**Exercise:** From the records below, print exactly the lines starting at the one containing "two-atom system of uncharged He" and ending at the one containing "amorphous InGaZnO_x (In/Ga/Zn molar ratio 10/1/1), In", ends included, and nothing else.

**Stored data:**
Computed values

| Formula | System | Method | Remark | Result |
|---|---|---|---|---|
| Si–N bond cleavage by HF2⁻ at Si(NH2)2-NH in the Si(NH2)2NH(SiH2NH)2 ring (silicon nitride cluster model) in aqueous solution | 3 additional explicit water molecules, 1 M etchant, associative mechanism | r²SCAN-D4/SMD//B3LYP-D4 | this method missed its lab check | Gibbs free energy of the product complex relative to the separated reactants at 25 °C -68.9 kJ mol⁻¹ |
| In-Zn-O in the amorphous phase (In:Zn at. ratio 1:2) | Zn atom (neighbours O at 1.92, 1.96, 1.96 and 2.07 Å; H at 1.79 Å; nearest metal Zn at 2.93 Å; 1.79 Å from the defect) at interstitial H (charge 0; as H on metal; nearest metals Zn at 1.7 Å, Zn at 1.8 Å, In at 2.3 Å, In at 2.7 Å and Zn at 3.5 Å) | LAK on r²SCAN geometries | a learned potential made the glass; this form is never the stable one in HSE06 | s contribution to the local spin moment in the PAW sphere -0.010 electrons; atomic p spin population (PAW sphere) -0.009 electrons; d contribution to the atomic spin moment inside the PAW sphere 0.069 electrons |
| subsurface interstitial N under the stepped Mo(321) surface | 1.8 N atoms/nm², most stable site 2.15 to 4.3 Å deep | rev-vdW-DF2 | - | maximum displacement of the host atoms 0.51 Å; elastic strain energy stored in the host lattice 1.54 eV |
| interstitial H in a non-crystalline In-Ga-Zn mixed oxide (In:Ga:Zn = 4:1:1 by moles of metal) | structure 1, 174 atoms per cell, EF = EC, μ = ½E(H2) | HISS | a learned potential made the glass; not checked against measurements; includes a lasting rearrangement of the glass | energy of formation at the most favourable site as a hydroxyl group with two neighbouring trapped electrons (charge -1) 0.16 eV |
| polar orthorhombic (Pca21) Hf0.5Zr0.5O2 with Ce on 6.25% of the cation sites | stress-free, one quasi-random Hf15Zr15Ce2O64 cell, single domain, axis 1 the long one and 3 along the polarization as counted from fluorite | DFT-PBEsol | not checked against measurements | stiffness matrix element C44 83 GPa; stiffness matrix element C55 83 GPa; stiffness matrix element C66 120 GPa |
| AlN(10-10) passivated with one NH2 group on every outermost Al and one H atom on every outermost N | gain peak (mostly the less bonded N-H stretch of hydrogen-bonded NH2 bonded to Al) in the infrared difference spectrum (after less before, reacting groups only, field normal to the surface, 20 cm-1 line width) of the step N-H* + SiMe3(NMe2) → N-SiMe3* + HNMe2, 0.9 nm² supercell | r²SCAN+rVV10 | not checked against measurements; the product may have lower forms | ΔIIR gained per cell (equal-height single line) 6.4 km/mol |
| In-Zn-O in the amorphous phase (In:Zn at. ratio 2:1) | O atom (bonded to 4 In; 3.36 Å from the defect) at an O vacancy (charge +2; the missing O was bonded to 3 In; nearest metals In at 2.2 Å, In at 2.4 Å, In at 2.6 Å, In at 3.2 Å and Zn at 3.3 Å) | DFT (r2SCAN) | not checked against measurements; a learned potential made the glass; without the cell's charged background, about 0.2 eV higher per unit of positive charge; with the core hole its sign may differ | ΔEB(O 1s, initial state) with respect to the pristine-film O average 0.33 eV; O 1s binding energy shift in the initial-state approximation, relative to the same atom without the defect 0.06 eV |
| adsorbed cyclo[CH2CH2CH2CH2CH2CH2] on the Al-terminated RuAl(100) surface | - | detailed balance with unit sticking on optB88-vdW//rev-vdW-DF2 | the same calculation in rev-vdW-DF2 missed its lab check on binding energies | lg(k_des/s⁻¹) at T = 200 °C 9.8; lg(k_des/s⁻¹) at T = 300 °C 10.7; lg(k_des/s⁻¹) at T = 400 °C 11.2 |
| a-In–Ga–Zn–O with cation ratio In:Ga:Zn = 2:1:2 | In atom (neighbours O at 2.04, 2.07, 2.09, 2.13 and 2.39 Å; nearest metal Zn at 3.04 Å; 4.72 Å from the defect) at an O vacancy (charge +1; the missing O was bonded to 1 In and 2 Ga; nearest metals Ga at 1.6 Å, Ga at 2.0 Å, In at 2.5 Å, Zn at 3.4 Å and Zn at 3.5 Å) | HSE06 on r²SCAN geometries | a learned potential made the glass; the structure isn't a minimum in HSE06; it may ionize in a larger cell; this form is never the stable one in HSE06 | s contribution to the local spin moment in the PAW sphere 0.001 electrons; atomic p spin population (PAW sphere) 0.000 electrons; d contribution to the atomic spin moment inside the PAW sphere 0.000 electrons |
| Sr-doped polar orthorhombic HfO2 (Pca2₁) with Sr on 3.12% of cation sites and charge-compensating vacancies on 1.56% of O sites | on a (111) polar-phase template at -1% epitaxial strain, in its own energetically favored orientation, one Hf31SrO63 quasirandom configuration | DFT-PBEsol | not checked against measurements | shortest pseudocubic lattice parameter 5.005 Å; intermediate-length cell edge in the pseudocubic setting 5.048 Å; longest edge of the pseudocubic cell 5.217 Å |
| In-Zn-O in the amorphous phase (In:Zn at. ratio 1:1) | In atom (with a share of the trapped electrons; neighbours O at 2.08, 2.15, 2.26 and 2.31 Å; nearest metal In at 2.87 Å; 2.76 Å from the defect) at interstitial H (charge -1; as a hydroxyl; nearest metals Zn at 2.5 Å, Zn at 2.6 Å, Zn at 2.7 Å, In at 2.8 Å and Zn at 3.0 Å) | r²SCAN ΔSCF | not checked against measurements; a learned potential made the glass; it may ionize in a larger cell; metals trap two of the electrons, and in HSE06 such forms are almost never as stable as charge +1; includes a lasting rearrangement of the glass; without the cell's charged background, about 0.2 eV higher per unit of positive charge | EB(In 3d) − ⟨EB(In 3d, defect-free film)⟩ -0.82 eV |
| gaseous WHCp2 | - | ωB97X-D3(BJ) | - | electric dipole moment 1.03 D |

---

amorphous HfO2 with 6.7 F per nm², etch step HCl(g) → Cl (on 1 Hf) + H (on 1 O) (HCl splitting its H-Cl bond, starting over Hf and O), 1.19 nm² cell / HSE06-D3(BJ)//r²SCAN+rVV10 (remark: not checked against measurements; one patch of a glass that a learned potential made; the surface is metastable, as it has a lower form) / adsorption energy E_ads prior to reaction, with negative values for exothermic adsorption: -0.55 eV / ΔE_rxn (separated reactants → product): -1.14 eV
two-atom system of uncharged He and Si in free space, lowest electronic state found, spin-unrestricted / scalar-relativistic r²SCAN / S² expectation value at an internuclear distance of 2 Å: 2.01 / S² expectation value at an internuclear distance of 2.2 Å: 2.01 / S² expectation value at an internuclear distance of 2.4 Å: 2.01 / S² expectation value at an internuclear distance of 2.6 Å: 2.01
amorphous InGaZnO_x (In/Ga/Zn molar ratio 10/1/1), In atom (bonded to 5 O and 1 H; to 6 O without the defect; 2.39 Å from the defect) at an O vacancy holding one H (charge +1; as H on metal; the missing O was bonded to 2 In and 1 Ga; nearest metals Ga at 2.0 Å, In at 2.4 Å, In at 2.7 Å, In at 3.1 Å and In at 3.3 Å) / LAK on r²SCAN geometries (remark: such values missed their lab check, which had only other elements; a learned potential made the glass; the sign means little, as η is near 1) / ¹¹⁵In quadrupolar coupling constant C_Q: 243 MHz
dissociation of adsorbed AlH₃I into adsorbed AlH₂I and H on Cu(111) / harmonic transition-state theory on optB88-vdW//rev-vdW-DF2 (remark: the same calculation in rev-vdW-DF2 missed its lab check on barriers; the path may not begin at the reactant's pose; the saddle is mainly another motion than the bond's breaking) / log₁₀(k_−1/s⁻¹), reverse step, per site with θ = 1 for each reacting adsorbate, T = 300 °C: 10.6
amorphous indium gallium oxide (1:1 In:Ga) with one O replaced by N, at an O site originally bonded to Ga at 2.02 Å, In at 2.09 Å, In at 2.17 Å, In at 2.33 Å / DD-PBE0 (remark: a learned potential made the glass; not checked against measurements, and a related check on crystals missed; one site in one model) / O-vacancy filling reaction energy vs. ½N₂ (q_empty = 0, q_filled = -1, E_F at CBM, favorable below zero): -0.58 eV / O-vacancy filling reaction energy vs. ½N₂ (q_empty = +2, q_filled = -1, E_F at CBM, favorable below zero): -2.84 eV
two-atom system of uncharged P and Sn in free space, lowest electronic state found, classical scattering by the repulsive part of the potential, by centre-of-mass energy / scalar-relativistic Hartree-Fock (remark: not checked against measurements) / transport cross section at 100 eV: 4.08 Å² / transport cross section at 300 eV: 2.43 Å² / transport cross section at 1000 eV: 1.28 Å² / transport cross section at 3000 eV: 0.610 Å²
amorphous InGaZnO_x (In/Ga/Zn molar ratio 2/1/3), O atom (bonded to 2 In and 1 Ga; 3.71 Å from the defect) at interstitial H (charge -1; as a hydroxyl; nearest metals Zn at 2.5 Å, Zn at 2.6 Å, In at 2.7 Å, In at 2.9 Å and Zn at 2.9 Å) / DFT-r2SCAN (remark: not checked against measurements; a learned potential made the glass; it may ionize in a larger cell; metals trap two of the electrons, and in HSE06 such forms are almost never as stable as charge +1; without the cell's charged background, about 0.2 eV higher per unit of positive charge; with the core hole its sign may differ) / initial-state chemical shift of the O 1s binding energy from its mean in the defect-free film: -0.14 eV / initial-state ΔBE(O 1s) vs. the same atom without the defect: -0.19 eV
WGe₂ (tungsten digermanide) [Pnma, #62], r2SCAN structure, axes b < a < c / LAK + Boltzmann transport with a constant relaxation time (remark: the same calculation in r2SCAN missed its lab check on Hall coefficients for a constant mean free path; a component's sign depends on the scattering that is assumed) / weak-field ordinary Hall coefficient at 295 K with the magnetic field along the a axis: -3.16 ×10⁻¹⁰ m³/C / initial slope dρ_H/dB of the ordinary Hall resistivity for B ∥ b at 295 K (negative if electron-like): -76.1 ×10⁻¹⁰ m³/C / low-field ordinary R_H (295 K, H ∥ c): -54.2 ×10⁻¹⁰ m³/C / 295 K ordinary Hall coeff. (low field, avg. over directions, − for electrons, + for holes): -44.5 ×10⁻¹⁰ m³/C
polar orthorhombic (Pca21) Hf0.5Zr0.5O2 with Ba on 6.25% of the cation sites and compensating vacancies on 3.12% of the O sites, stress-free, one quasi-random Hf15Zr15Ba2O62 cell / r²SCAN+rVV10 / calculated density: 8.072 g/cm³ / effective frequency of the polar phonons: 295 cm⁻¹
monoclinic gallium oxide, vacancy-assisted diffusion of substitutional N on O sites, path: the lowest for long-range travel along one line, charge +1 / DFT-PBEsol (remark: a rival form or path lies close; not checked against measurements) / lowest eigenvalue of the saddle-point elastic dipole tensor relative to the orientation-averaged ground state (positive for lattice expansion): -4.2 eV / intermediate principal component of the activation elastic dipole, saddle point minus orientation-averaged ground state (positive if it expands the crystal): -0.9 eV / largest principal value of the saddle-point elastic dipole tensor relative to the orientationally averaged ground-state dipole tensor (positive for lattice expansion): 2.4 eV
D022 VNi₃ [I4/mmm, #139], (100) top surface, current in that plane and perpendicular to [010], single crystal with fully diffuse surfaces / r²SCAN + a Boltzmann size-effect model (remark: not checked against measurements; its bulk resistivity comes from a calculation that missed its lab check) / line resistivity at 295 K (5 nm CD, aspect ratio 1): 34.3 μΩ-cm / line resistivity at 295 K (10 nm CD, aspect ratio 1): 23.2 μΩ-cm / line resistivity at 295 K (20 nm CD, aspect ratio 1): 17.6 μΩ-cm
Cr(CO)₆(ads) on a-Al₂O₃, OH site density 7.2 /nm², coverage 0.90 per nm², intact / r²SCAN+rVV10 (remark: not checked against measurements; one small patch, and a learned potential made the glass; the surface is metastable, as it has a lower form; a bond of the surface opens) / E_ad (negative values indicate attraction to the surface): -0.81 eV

**Solution for this exercise:**
two-atom system of uncharged He and Si in free space, lowest electronic state found, spin-unrestricted / scalar-relativistic r²SCAN / S² expectation value at an internuclear distance of 2 Å: 2.01 / S² expectation value at an internuclear distance of 2.2 Å: 2.01 / S² expectation value at an internuclear distance of 2.4 Å: 2.01 / S² expectation value at an internuclear distance of 2.6 Å: 2.01
amorphous InGaZnO_x (In/Ga/Zn molar ratio 10/1/1), In atom (bonded to 5 O and 1 H; to 6 O without the defect; 2.39 Å from the defect) at an O vacancy holding one H (charge +1; as H on metal; the missing O was bonded to 2 In and 1 Ga; nearest metals Ga at 2.0 Å, In at 2.4 Å, In at 2.7 Å, In at 3.1 Å and In at 3.3 Å) / LAK on r²SCAN geometries (remark: such values missed their lab check, which had only other elements; a learned potential made the glass; the sign means little, as η is near 1) / ¹¹⁵In quadrupolar coupling constant C_Q: 243 MHz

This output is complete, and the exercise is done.